EXERCISE DETAILS: Set down exactly the lines below, starting at the one that contains "Within r2SCAN+rVV10, GaZnSr$_3$" and ending at the one that contains "Within DFT (r2SCAN), FeMnB$_2$", with both of those lines included and nothing else.

(Saved data entries)

Calculated properties

Within DFT (r2SCAN), W$_7$Zr in P4/mmm is found to have a hyperbolic window width ΔE of 0.00 eV, a C* (CIE L*C*h) of 3, a CIELAB lightness of 80, a CIELAB a* of 2, a CIE 1976 colour parameter b* of 2 and a minimum plasma frequency over polarization directions of 6.14 eV.

Within r2SCAN+rVV10, Ti3Mo13 in Amm2 is found to have a hyperbolic window width ΔE of 0.00 eV, a C* (CIE L*C*h) of 2, a CIELAB lightness of 82, a CIELAB a* of 1, a CIE 1976 colour parameter b* of 2 and a minimum plasma frequency over polarization directions of 5.98 eV.

Within DFT (r2SCAN), Ga$_9$Co$_3$Tm$_2$ in Cmcm is found to have a hyperbolic window width ΔE of 0.00 eV, a C* (CIE L*C*h) of 1, a CIELAB lightness of 78, a CIELAB a* of 1, a CIE 1976 colour parameter b* of -0.5 and a minimum plasma frequency over polarization directions of 2.44 eV.

Within DFT (r2SCAN), MnVB$_3$ in Cmcm is found to have a hyperbolic window width ΔE of 0.00 eV, a C* (CIE L*C*h) of 3, a CIELAB lightness of 78, a CIELAB a* of 1, a CIE 1976 colour parameter b* of 3 and a minimum plasma frequency over polarization directions of 2.44 eV.

Within DFT (r2SCAN), Ga$_2$Rb$_3$As$_2$ in R$\bar{3}$m is found to have a hyperbolic window width ΔE of 0.00 eV, a C* (CIE L*C*h) of 9, a CIELAB lightness of 49, a CIELAB a* of 7, a CIE 1976 colour parameter b* of -6 and a minimum plasma frequency over polarization directions of 1.28 eV.

Within r2SCAN+rVV10, Sc4Sb3Te in Cmmm is found to have a hyperbolic window width ΔE of 0.00 eV, a C* (CIE L*C*h) of 2, a CIELAB lightness of 70.2, a CIELAB a* of -2, a CIE 1976 colour parameter b* of 1 and a minimum plasma frequency over polarization directions of 3.46 eV.

Within DFT (r2SCAN), RuHoSi in Pnma is found to have a hyperbolic window width ΔE of 0.00 eV, a C* (CIE L*C*h) of 3, a CIELAB lightness of 73.9, a CIELAB a* of 3, a CIE 1976 colour parameter b* of 2 and a minimum plasma frequency over polarization directions of 2.06 eV.

Sb$_4$Te$_2$S in R$\bar{3}$m was studied in r2SCAN+rVV10, where its hyperbolic window width ΔE equals 0.00 eV, its C* (CIE L*C*h) equals 4, its CIELAB lightness equals 83, its CIELAB a* equals -2, its CIE 1976 colour parameter b* equals -3 and its solar absorptance of a flat surface equals 42 %.

Within DFT (r2SCAN), TaHfN$_2$ in P4/mmm is found to have a hyperbolic window width ΔE of 0.00 eV, a C* (CIE L*C*h) of 6, a CIELAB lightness of 96, a CIELAB a* of -1, a CIE 1976 colour parameter b* of 5 and a minimum plasma frequency over polarization directions of 9.63 eV.

Al$_3$Ni$_3$Er$_5$Ge$_4$ in Pmmn was studied in DFT (r2SCAN), where its hyperbolic window width ΔE equals 0.00 eV, its C* (CIE L*C*h) equals 3, its CIELAB lightness equals 76, its CIELAB a* equals 3, its CIE 1976 colour parameter b* equals 2 and its minimum plasma frequency over polarization directions equals 1.20 eV.

TaTiSi in Fmmm was studied in DFT (r2SCAN), where its hyperbolic window width ΔE equals 0.00 eV, its C* (CIE L*C*h) equals 2, its CIELAB lightness equals 77.6, its CIELAB a* equals 2, its CIE 1976 colour parameter b* equals 1 and its minimum plasma frequency over polarization directions equals 3.00 eV.

bct elemental tin in I4/mmm was studied in DFT (r2SCAN), where its hyperbolic window width ΔE equals 0.00 eV, its C* (CIE L*C*h) equals 3, its CIELAB lightness equals 94.1, its CIELAB a* equals -3, its CIE 1976 colour parameter b* equals 0.0 and its minimum plasma frequency over polarization directions equals 11.16 eV.

Nb$_2$HfC$_3$ in P$\bar{3}$m1 was studied in DFT (r2SCAN), where its hyperbolic window width ΔE equals 0.00 eV, its C* (CIE L*C*h) equals 8, its CIELAB lightness equals 64, its CIELAB a* equals 8, its CIE 1976 colour parameter b* equals 0.0 and its minimum plasma frequency over polarization directions equals 4.82 eV.

TaZr$_3$N$_2$ in Cmcm was studied in DFT (r2SCAN), where its hyperbolic window width ΔE equals 0.00 eV, its C* (CIE L*C*h) equals 3, its CIELAB lightness equals 74, its CIELAB a* equals -3, its CIE 1976 colour parameter b* equals -2 and its minimum plasma frequency over polarization directions equals 3.31 eV.

V5Ge2B in I4/mcm was studied in DFT (r2SCAN), where its hyperbolic window width ΔE equals 0.00 eV, its C* (CIE L*C*h) equals 5, its CIELAB lightness equals 78, its CIELAB a* equals 1, its CIE 1976 colour parameter b* equals 4 and its minimum plasma frequency over polarization directions equals 2.60 eV.

CdPt$_5$P in P4/mmm was studied in DFT (r2SCAN), where its hyperbolic window width ΔE equals 0.00 eV, its C* (CIE L*C*h) equals 2, its CIELAB lightness equals 83, its CIELAB a* equals -1, its CIE 1976 colour parameter b* equals 1 and its minimum plasma frequency over polarization directions equals 4.29 eV.

InPdCa in P$\bar{6}$2m was studied in r2SCAN+rVV10, where its hyperbolic window width ΔE equals 0.00 eV, its C* (CIE L*C*h) equals 18, its CIELAB lightness equals 83, its CIELAB a* equals 5, its CIE 1976 colour parameter b* equals 17 and its minimum plasma frequency over polarization directions equals 4.52 eV.

Within DFT (r2SCAN), Y4GeSe3 in I4/mmm is found to have a hyperbolic window width ΔE of 0.00 eV, a C* (CIE L*C*h) of 2, a CIELAB lightness of 60, a CIELAB a* of -1, a CIE 1976 colour parameter b* of -1 and a minimum plasma frequency over polarization directions of 3.92 eV.

Pd$_7$Se$_2$ in P2$_1$/c was studied in DFT (r2SCAN), where its hyperbolic window width ΔE equals 0.00 eV, its C* (CIE L*C*h) equals 3, its CIELAB lightness equals 76, its CIELAB a* equals 1, its CIE 1976 colour parameter b* equals 3 and its minimum plasma frequency over polarization directions equals 2.24 eV.

Within DFT (r2SCAN), Bi$_5$O$_2$S$_5$ in C2/m is found to have a hyperbolic window width ΔE of 0.00 eV, a C* (CIE L*C*h) of 5, a CIELAB lightness of 69.3, a CIELAB a* of -1, a CIE 1976 colour parameter b* of -5 and a minimum plasma frequency over polarization directions of 1.48 eV.

lanthanum tritelluride in Cmcm was studied in DFT (r2SCAN), where its hyperbolic window width ΔE equals 1.93 eV, its C* (CIE L*C*h) equals 26, its CIELAB lightness equals 73, its CIELAB a* equals 14, its CIE 1976 colour parameter b* equals 22 and its minimum plasma frequency over polarization directions equals 0.65 eV.

InSr$_3$Li in Cmcm was studied in r2SCAN+rVV10, where its hyperbolic window width ΔE equals 0.00 eV, its C* (CIE L*C*h) equals 11, its CIELAB lightness equals 72, its CIELAB a* equals 11, its CIE 1976 colour parameter b* equals 1 and its minimum plasma frequency over polarization directions equals 2.16 eV.

MoHfSi in Pnma was studied in DFT (r2SCAN), where its hyperbolic window width ΔE equals 0.00 eV, its C* (CIE L*C*h) equals 3, its CIELAB lightness equals 77.7, its CIELAB a* equals -3, its CIE 1976 colour parameter b* equals 2 and its minimum plasma frequency over polarization directions equals 2.81 eV.

OsScGe in P$\bar{6}$2m was studied in DFT (r2SCAN), where its hyperbolic window width ΔE equals 0.29 eV, its C* (CIE L*C*h) equals 4, its CIELAB lightness equals 76, its CIELAB a* equals 4, its CIE 1976 colour parameter b* equals 2 and its minimum plasma frequency over polarization directions equals 0.86 eV.

Within DFT (r2SCAN), La4ON2 in R-3m is found to have a hyperbolic window width ΔE of 0.00 eV, a C* (CIE L*C*h) of 38, a CIELAB lightness of 63, a CIELAB a* of 18, a CIE 1976 colour parameter b* of 34 and a minimum plasma frequency over polarization directions of 2.74 eV.

Within r2SCAN+rVV10, GaZnSr$_3$ in Cmcm is found to have a hyperbolic window width ΔE of 0.00 eV, a C* (CIE L*C*h) of 6, a CIELAB lightness of 82, a CIELAB a* of 5, a CIE 1976 colour parameter b* of 3 and a minimum plasma frequency over polarization directions of 2.53 eV.

Within r2SCAN+D4, W$_5$Ti in Cmmm is found to have a hyperbolic window width ΔE of 0.00 eV, a C* (CIE L*C*h) of 3, a CIELAB lightness of 79, a CIELAB a* of 1, a CIE 1976 colour parameter b* of 3 and a minimum plasma frequency over polarization directions of 6.15 eV.

SnAlMo$_3$Nb$_3$ in Pmm2 was studied in r2SCAN+rVV10, where its hyperbolic window width ΔE equals 0.00 eV, its C* (CIE L*C*h) equals 3, its CIELAB lightness equals 79, its CIELAB a* equals 2, its CIE 1976 colour parameter b* equals -2 and its minimum plasma frequency over polarization directions equals 2.08 eV.

Within DFT (r2SCAN), FeMnB$_2$ in P2$_1$/m is found to have a hyperbolic window width ΔE of 0.00 eV, a C* (CIE L*C*h) of 4, a CIELAB lightness of 78, a CIELAB a* of 1, a CIE 1976 colour parameter b* of 4 and a minimum plasma frequency over polarization directions of 3.41 eV.

Within DFT (r2SCAN), MgPdAu4 in C2/m is found to have a hyperbolic window width ΔE of 0.00 eV, a C* (CIE L*C*h) of 7, a CIELAB lightness of 80, a CIELAB a* of 4, a CIE 1976 colour parameter b* of 6 and a minimum plasma frequency over polarization directions of 6.56 eV.

Within DFT (r2SCAN), Bi$_2$RhCa in Cmcm is found to have a hyperbolic window width ΔE of 0.00 eV, a C* (CIE L*C*h) of 8, a CIELAB lightness of 75, a CIELAB a* of 1, a CIE 1976 colour parameter b* of 7 and a minimum plasma frequency over polarization directions of 2.33 eV.

Within DFT (r2SCAN), SnErLi in P6$_3$mc is found to have a hyperbolic window width ΔE of 0.00 eV, a C* (CIE L*C*h) of 11, a CIELAB lightness of 76, a CIELAB a* of 1, a CIE 1976 colour parameter b* of 10 and a minimum plasma frequency over polarization directions of 1.75 eV.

SOLUTION FOR THIS TASK:
Within r2SCAN+rVV10, GaZnSr$_3$ in Cmcm is found to have a hyperbolic window width ΔE of 0.00 eV, a C* (CIE L*C*h) of 6, a CIELAB lightness of 82, a CIELAB a* of 5, a CIE 1976 colour parameter b* of 3 and a minimum plasma frequency over polarization directions of 2.53 eV.

Within r2SCAN+D4, W$_5$Ti in Cmmm is found to have a hyperbolic window width ΔE of 0.00 eV, a C* (CIE L*C*h) of 3, a CIELAB lightness of 79, a CIELAB a* of 1, a CIE 1976 colour parameter b* of 3 and a minimum plasma frequency over polarization directions of 6.15 eV.

SnAlMo$_3$Nb$_3$ in Pmm2 was studied in r2SCAN+rVV10, where its hyperbolic window width ΔE equals 0.00 eV, its C* (CIE L*C*h) equals 3, its CIELAB lightness equals 79, its CIELAB a* equals 2, its CIE 1976 colour parameter b* equals -2 and its minimum plasma frequency over polarization directions equals 2.08 eV.

Within DFT (r2SCAN), FeMnB$_2$ in P2$_1$/m is found to have a hyperbolic window width ΔE of 0.00 eV, a C* (CIE L*C*h) of 4, a CIELAB lightness of 78, a CIELAB a* of 1, a CIE 1976 colour parameter b* of 4 and a minimum plasma frequency over polarization directions of 3.41 eV.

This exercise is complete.